TASK REQUIREMENTS:
Below is a block of entries; repeat exactly the lines starting at the line that contains "## orthorhombic gadolinium scandium oxide" and ending at the line that contains "r2SCAN+D4+SOC results", both included.

↓

## Ti2WGa2 (P4/mbm)
TM results
E_f: -0.39 eV atom⁻¹

## Sr3BSbO3 (P6_3/mmc), Se incorporated on the Sb sublattice, 1 in 6
GGA-PBEsol results
substitutional energy: -0.17 eV

## Ti2SiAs3 (P-4m2), neutral As-on-Si antisite defect, 48-atom cell, from the pure elements
OFR2 results
remark: doubtful: it includes the strain energy of another functional's geometry
defect formation enthalpy ΔHf: 0.28 eV

## orthorhombic gadolinium scandium oxide
optB88-vdW+U results
largest on-site spin moment: 6.840 μB

## Mn2CoNi (I-4m2)
r²SCAN results
remark: doubtful: it relaxed to a cell whose proportions differ from the given one's by over 8%; without LO-TO splitting
ω_max(Γ): 288 cm⁻¹

## CoPt2Cu (P4/mmm), (1 1 0) face, 7.6 Å film
LDA results
electron work function: 5.48 eV

## BaMg2PtAu (I4mm)
GGA-PBEsol results
E_f: -0.66 eV atom⁻¹

## Ta3Si2 (P4/mbm)
WC results
remark: doubtful: it includes the strain energy of another functional's geometry
E_f: -0.60 eV atom⁻¹

## BaLaBi (I4/mmm), (1 0 0) face, 7.4 Å film
r2SCAN+D4+SOC results
remark: doubtful: it includes the strain energy of another functional's geometry
surface energy γ: 0.67 J/m²

## TiV2 (I4/mmm)
PET-MAD-S 1.6 (machine-learned potential) results
E_f: 0.05 eV atom⁻¹

## SrMg2As2 (P-3m1), (10-11) face, 6.8 Å film
HSE results
theoretical smallest direct gap: 2.181 eV

## scheelite zirconium orthogermanate, Zn incorporated on the Zr sublattice, 1 in 8
MS1 results
net spin magnetisation per cell: 1.999 μB
largest on-site spin moment: 0.192 μB

## CsCl2 (I4/mmm), neutral H interstitial, 30-atom cell
EV93 results
remark: doubtful: differences from other cells or methods may come from unequal k-meshes, smearings or other settings
largest on-site spin moment: 0.402 μB

## GeSi2 (P2_1/m)
HSE results
theoretical electronic band gap: 1.02 eV

## ordered In0.4Ga0.4Al0.2N (C2), (1 0 0) face, 7.4 Å film
GGA-PBEsol results
E_vac − E_VBM: 4.26 eV

## ilmenite-type ZnGeO3 (R-3), Co substituting for Zn, 1 in 8
r2SCAN+rVV10 results
net spin magnetisation per cell: 3 μB
largest on-site spin moment: 2.611 μB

↑

ANSWER TO THIS PROBLEM:
## orthorhombic gadolinium scandium oxide
optB88-vdW+U results
largest on-site spin moment: 6.840 μB

## Mn2CoNi (I-4m2)
r²SCAN results
remark: doubtful: it relaxed to a cell whose proportions differ from the given one's by over 8%; without LO-TO splitting
ω_max(Γ): 288 cm⁻¹

## CoPt2Cu (P4/mmm), (1 1 0) face, 7.6 Å film
LDA results
electron work function: 5.48 eV

## BaMg2PtAu (I4mm)
GGA-PBEsol results
E_f: -0.66 eV atom⁻¹

## Ta3Si2 (P4/mbm)
WC results
remark: doubtful: it includes the strain energy of another functional's geometry
E_f: -0.60 eV atom⁻¹

## BaLaBi (I4/mmm), (1 0 0) face, 7.4 Å film
r2SCAN+D4+SOC results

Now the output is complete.